**DIRECTIONS**. Please return every line in the entries below with the word "asymmetry" in it.

**Saved entries**.
######
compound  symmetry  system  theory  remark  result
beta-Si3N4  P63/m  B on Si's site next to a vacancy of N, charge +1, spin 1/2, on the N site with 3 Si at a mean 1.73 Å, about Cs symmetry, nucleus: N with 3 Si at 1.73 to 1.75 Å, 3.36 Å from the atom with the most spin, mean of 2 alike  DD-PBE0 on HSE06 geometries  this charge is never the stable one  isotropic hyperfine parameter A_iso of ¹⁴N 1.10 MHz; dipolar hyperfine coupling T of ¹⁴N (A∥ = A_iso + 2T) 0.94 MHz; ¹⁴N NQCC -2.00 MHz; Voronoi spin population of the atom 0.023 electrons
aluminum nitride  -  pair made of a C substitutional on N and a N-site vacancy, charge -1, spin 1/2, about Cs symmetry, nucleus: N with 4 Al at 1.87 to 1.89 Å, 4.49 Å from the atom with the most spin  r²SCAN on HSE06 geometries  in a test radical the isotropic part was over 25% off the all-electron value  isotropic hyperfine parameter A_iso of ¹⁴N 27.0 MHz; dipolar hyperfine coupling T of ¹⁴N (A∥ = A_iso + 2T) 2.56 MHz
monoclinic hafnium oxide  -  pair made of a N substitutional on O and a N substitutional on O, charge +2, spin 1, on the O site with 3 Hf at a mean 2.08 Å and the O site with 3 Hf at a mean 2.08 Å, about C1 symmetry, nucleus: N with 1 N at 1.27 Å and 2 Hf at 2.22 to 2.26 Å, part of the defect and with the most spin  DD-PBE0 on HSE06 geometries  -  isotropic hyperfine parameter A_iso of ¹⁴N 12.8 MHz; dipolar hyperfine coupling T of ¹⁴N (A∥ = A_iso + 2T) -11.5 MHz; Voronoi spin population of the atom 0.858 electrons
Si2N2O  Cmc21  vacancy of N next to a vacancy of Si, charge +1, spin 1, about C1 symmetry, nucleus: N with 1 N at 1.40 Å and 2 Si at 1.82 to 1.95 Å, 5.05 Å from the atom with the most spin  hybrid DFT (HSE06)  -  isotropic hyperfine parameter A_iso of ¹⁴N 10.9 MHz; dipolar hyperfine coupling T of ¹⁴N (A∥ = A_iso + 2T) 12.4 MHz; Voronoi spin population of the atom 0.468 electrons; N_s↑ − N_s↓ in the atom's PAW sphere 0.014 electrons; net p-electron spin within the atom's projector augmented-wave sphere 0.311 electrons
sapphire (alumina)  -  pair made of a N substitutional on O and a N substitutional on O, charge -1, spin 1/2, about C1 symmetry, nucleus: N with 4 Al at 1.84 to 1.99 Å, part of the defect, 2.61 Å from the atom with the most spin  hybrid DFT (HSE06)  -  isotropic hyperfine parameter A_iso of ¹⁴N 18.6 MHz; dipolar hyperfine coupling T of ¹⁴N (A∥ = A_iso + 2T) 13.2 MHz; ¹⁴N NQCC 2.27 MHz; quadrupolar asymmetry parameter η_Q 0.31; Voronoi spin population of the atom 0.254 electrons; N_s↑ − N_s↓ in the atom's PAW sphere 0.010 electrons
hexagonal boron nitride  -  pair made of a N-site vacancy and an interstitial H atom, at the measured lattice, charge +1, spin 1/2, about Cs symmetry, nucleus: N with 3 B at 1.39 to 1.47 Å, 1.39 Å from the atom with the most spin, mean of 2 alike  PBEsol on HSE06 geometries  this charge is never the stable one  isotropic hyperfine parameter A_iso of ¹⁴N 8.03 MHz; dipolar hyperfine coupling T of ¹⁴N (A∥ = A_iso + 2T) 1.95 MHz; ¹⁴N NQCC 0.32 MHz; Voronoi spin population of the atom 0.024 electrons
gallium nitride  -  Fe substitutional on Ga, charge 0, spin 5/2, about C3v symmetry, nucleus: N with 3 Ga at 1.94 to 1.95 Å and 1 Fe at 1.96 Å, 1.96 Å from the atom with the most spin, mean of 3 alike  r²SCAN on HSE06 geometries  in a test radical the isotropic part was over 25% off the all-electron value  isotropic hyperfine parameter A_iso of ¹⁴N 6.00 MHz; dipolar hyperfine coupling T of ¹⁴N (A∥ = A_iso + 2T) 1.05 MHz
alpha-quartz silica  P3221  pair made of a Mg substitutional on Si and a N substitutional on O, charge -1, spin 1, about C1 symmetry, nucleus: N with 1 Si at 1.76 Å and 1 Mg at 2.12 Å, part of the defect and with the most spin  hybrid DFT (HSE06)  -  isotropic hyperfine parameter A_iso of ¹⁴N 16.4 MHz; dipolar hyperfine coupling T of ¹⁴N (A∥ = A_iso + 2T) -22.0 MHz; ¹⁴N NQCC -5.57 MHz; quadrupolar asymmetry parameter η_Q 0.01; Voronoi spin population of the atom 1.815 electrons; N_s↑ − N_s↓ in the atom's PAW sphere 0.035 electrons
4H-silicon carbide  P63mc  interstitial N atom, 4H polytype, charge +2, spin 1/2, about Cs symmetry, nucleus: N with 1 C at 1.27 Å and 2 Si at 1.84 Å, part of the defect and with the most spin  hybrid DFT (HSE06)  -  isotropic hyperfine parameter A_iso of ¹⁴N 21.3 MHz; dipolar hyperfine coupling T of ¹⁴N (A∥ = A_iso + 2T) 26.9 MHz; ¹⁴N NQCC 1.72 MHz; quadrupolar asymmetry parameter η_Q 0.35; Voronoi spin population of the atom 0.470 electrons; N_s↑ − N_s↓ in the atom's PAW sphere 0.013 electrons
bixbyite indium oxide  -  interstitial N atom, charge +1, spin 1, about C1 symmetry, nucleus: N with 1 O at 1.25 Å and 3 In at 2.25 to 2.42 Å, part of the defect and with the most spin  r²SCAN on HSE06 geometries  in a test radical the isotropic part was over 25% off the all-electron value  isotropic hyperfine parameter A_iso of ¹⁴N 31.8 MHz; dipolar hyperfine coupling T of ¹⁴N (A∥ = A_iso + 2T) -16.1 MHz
######
**ANSWER FOR THIS EXERCISE**.
sapphire (alumina)  -  pair made of a N substitutional on O and a N substitutional on O, charge -1, spin 1/2, about C1 symmetry, nucleus: N with 4 Al at 1.84 to 1.99 Å, part of the defect, 2.61 Å from the atom with the most spin  hybrid DFT (HSE06)  -  isotropic hyperfine parameter A_iso of ¹⁴N 18.6 MHz; dipolar hyperfine coupling T of ¹⁴N (A∥ = A_iso + 2T) 13.2 MHz; ¹⁴N NQCC 2.27 MHz; quadrupolar asymmetry parameter η_Q 0.31; Voronoi spin population of the atom 0.254 electrons; N_s↑ − N_s↓ in the atom's PAW sphere 0.010 electrons
alpha-quartz silica  P3221  pair made of a Mg substitutional on Si and a N substitutional on O, charge -1, spin 1, about C1 symmetry, nucleus: N with 1 Si at 1.76 Å and 1 Mg at 2.12 Å, part of the defect and with the most spin  hybrid DFT (HSE06)  -  isotropic hyperfine parameter A_iso of ¹⁴N 16.4 MHz; dipolar hyperfine coupling T of ¹⁴N (A∥ = A_iso + 2T) -22.0 MHz; ¹⁴N NQCC -5.57 MHz; quadrupolar asymmetry parameter η_Q 0.01; Voronoi spin population of the atom 1.815 electrons; N_s↑ − N_s↓ in the atom's PAW sphere 0.035 electrons
4H-silicon carbide  P63mc  interstitial N atom, 4H polytype, charge +2, spin 1/2, about Cs symmetry, nucleus: N with 1 C at 1.27 Å and 2 Si at 1.84 Å, part of the defect and with the most spin  hybrid DFT (HSE06)  -  isotropic hyperfine parameter A_iso of ¹⁴N 21.3 MHz; dipolar hyperfine coupling T of ¹⁴N (A∥ = A_iso + 2T) 26.9 MHz; ¹⁴N NQCC 1.72 MHz; quadrupolar asymmetry parameter η_Q 0.35; Voronoi spin population of the atom 0.470 electrons; N_s↑ − N_s↓ in the atom's PAW sphere 0.013 electrons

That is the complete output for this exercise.